* ACTION ITEM: Return verbatim all lines from the first one in the records to the line with "r2SCAN | surface energy 1.2 J/m2 |", both ends kept.
START TASK MATERIAL
compound  space group  functional  bulk modulus [GPa]
monoclinic ordered RuGe<sub>0.5</sub>Si<sub>0.5</sub>  P2<sub>1</sub>, no. 4  PET-MAD-S 1.6+D3(BJ) (machine-learned potential)  157
tetragonal Ba<sub>3</sub>SnO<sub>5</sub>  I4/mcm, no. 140  MACE-MPA-0+D3(BJ) (machine-learned potential)  66
monoclinic OsRuAl<sub>4</sub>  C2/m, no. 12  PET-MAD-S 1.6+D3(BJ) (machine-learned potential)  170
hexagonal Y<sub>2</sub>ScAlO<sub>6</sub>  P-6m2, no. 187  MACE-MPA-0 (machine-learned potential)  150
| Formula | Space group | Case | measured | Method | Result |
|---|---|---|---|---|---|
| Ta4GaC2 | Cmcm | (130) facet | - | the study of adsorption in HSE06 (starting from r²SCAN's structures) | adsorption energy of H by HSE06 -1.23 eV; adsorption energy of Cl by HSE06 -2.30 eV; adsorption energy of H less that of Cl by HSE06 1.07 eV |
| CdAl10O16 | R3m | (0001) facet | - | r2SCAN | surface energy 1.2 J/m2 |
| barium triselenide | P-42_1m | - | density = 5.52 g/cm³ (BaS3 type, X-ray powder diffraction) | r2SCAN | density 5.36 g/cm³; energy above competing phases -20 meV/atom; cohesive energy 3.65 eV/atom |
| La4Rh3 | I-43d | (332) facet | - | r²SCAN+rVV10 | surface energy 1.2 J/m2 |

Simulation summary

| formula | symmetry | system | method | remark | substitution energy [eV] |
|---|---|---|---|---|---|
| Sc$_{6}$RuP$_{2}$ | P31m | zirconium atom occupying a scandium lattice site (11-fold site), 1 out of 18 | DFT-HSE06 | - | -0.4 |
| ordered Mg$_{0.4}$Cd$_{0.6}$S | R3m | copper atom occupying a magnesium lattice site (site 1 of 2), 1 out of 8 | MACE-MPA-0 (machine-learned potential) | - | 2.7 |
| MgPt2In | P4/mmm | Hg substituting for In, 1 in 8 | PET-OMat-S (machine-learned potential) | - | 0.7 |
| K3NaCu2As2 | Pm | Pb substituting for Na, 1 in 4 | DFT (LDA) | doubtful: it includes the strain energy of another functional's geometry | 1.1 |
| BaRhSbO6 | P312 | Pt substituting for Rh, 1 in 6 | DFT-PBEsol | - | 0.4 |
| La3Pt9AlB2 | P-3m1 | Lu substituting for La (6-fold site), 1 in 6 | BEEF-vdW | doubtful: it includes the strain energy of another functional's geometry | 0.5 |
| Au3Cu | Pm-3m | Al substituting for Cu, 1 in 8 | SCAN+rVV10 | doubtful: it includes the strain energy of another functional's geometry | -1.1 |
| Ti$_{2}$Co | Fd-3m | zirconium atom occupying a titanium lattice site (6-fold site), 1 out of 16 | DFT (LDA) | doubtful: it includes the strain energy of another functional's geometry | 0.4 |
| CuPN2 | I-42d | As substituting for N, 1 in 20 | DFT-r2SCAN | doubtful: the cell isn't fully relaxed | 3.4 |
| Y$_{2}$Cu$_{3}$InGa$_{4}$ | C222 | tin atom occupying a gallium lattice site (site 1 of 3), 1 out of 12 | DFT-r2SCAN | - | 0.4 |
| Li2SrAg2P2 | R-3m | S substituting for P, 1 in 8 | DFT-r2SCAN | - | -0.4 |
| U3O8 | Cmcm | Hf substituting for U (site 1 of 3), 1 in 12 | MACE-MPA-0 (machine-learned potential) | - | 0.0 |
END TASK MATERIAL
* ANSWER TO THIS TASK:
compound  space group  functional  bulk modulus [GPa]
monoclinic ordered RuGe<sub>0.5</sub>Si<sub>0.5</sub>  P2<sub>1</sub>, no. 4  PET-MAD-S 1.6+D3(BJ) (machine-learned potential)  157
tetragonal Ba<sub>3</sub>SnO<sub>5</sub>  I4/mcm, no. 140  MACE-MPA-0+D3(BJ) (machine-learned potential)  66
monoclinic OsRuAl<sub>4</sub>  C2/m, no. 12  PET-MAD-S 1.6+D3(BJ) (machine-learned potential)  170
hexagonal Y<sub>2</sub>ScAlO<sub>6</sub>  P-6m2, no. 187  MACE-MPA-0 (machine-learned potential)  150
| Formula | Space group | Case | measured | Method | Result |
|---|---|---|---|---|---|
| Ta4GaC2 | Cmcm | (130) facet | - | the study of adsorption in HSE06 (starting from r²SCAN's structures) | adsorption energy of H by HSE06 -1.23 eV; adsorption energy of Cl by HSE06 -2.30 eV; adsorption energy of H less that of Cl by HSE06 1.07 eV |
| CdAl10O16 | R3m | (0001) facet | - | r2SCAN | surface energy 1.2 J/m2 |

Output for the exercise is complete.